Go through the lines below. Copy those with "mean".

=== PROVIDED DATA ===

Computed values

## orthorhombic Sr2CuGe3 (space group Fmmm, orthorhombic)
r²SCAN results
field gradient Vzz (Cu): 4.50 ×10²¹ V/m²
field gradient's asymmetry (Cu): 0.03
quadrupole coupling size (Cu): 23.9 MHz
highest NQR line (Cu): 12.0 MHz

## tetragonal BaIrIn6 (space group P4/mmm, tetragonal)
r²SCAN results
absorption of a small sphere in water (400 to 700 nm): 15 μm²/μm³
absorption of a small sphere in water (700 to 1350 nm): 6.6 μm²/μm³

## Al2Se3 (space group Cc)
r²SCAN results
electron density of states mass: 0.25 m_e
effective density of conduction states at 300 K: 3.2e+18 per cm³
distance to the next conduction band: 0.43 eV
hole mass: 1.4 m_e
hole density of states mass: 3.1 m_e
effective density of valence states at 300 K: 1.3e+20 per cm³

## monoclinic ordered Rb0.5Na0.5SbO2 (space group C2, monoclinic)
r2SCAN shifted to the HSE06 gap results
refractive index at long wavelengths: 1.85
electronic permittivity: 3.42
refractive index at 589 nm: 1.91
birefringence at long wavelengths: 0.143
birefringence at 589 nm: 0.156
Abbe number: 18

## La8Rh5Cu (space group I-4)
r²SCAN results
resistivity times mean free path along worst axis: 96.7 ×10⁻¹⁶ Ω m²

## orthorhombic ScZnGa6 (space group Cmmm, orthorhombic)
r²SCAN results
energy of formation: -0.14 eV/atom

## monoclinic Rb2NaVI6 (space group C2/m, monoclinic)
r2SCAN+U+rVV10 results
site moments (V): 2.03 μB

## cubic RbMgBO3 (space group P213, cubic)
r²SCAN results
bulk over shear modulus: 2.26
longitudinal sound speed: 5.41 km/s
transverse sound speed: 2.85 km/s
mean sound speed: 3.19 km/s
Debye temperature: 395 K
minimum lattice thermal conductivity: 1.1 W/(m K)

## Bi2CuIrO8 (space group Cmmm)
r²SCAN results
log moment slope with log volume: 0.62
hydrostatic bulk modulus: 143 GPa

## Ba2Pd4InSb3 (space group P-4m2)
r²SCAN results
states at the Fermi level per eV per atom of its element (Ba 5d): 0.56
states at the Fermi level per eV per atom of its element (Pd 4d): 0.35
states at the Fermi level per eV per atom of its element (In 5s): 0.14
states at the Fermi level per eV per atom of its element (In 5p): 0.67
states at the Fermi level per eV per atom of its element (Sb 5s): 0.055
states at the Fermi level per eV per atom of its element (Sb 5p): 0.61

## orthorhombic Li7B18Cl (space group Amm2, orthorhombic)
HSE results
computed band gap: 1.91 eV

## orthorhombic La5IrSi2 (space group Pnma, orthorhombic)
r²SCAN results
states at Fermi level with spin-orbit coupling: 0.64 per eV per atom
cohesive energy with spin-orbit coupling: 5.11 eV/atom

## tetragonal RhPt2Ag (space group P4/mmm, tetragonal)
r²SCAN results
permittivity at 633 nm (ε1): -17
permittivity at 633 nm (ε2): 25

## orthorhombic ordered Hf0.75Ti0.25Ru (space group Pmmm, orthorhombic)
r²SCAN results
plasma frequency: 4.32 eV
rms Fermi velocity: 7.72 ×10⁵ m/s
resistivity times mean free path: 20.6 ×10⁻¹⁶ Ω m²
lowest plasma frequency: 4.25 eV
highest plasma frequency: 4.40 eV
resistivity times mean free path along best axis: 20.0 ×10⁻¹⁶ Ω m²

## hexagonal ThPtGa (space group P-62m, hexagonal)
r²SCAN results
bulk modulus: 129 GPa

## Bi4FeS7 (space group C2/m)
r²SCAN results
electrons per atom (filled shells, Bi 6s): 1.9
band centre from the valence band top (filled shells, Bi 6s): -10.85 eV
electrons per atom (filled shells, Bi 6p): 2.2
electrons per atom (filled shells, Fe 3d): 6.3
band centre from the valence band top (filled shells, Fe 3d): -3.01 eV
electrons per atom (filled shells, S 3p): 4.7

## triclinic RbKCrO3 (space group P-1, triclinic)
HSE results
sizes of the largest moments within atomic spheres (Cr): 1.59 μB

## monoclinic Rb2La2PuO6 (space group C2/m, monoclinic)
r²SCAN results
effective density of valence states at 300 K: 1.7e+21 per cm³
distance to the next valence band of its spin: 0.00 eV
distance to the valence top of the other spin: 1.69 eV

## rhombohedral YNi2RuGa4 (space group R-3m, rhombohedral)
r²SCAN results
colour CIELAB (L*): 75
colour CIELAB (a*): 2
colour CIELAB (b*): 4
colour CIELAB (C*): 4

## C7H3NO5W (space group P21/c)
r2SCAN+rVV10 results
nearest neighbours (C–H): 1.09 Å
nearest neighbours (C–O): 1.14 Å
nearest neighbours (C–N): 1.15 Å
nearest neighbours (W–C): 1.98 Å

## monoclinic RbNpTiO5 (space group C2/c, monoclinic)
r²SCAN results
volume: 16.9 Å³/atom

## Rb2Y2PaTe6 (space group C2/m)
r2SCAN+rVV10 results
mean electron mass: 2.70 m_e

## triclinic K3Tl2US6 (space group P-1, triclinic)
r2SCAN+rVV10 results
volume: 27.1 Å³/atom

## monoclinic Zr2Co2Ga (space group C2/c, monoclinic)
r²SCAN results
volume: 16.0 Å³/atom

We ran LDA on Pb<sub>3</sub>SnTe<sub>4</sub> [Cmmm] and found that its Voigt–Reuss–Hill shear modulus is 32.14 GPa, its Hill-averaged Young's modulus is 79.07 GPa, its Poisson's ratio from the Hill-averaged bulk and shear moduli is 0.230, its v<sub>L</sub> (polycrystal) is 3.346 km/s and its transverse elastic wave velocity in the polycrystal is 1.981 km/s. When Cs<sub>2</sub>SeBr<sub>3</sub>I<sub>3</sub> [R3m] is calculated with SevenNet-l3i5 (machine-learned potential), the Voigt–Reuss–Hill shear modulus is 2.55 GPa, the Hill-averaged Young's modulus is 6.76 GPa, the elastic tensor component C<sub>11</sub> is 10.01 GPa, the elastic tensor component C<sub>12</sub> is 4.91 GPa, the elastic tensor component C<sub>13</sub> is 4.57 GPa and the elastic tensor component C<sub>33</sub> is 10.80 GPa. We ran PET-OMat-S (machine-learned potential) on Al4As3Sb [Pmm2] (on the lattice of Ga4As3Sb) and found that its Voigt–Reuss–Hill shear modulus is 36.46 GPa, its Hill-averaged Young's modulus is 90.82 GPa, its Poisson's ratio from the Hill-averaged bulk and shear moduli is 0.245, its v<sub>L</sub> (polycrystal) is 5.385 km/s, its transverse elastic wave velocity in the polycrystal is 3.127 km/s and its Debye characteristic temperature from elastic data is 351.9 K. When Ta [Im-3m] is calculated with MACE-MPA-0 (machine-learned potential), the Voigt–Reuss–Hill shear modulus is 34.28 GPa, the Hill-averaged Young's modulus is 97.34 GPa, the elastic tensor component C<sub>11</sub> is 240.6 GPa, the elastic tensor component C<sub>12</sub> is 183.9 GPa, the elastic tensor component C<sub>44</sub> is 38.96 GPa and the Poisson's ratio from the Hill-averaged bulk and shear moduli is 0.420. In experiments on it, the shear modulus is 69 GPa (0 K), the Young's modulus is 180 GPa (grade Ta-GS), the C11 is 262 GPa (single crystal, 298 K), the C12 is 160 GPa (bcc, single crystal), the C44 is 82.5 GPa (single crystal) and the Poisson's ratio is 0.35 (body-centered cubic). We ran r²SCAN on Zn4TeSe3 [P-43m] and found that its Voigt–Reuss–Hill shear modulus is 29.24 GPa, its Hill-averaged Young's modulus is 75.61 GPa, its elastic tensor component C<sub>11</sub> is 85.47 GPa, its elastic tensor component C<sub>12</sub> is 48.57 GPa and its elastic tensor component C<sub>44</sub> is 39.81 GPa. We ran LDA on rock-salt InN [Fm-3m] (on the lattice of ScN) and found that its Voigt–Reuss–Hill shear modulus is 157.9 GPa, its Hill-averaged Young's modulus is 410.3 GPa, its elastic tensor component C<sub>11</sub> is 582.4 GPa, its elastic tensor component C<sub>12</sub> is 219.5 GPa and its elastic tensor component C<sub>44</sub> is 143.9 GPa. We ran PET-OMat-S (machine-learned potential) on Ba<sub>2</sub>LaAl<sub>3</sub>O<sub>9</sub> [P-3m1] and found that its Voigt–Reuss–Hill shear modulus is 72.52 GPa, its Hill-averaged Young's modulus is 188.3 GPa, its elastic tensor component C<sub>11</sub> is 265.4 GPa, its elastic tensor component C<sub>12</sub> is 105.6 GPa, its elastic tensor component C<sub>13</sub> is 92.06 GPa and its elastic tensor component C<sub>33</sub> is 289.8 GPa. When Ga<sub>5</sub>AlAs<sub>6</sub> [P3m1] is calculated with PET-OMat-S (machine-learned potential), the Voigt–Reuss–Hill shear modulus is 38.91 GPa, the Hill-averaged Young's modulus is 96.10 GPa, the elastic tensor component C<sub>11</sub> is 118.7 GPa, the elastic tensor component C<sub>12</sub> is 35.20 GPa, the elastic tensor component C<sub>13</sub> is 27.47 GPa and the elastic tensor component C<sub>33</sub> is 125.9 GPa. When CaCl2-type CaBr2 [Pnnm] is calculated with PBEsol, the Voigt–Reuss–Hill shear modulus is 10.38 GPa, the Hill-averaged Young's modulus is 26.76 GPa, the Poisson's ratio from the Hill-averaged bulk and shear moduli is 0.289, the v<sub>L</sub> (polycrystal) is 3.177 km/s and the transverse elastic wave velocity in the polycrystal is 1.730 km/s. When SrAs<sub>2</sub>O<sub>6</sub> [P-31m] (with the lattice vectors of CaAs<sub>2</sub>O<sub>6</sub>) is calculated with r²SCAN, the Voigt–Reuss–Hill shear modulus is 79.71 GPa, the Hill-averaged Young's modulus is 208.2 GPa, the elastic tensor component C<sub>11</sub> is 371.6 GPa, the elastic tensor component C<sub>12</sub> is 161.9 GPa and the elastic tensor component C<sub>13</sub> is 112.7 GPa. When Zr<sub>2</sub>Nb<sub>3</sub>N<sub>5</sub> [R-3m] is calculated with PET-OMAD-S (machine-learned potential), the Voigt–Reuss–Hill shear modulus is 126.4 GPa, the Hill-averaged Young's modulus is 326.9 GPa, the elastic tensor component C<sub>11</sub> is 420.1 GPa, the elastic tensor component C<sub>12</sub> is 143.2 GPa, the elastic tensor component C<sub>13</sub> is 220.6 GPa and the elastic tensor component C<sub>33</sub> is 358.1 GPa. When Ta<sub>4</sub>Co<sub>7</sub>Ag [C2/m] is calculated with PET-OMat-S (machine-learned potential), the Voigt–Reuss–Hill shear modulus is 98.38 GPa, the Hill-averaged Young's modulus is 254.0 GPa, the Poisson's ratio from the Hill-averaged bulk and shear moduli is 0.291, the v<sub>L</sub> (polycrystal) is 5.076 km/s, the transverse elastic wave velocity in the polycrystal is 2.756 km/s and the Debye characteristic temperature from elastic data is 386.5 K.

===

> **RESPONSE BOX**
resistivity times mean free path along worst axis: 96.7 ×10⁻¹⁶ Ω m²
mean sound speed: 3.19 km/s
resistivity times mean free path: 20.6 ×10⁻¹⁶ Ω m²
resistivity times mean free path along best axis: 20.0 ×10⁻¹⁶ Ω m²
mean electron mass: 2.70 m_e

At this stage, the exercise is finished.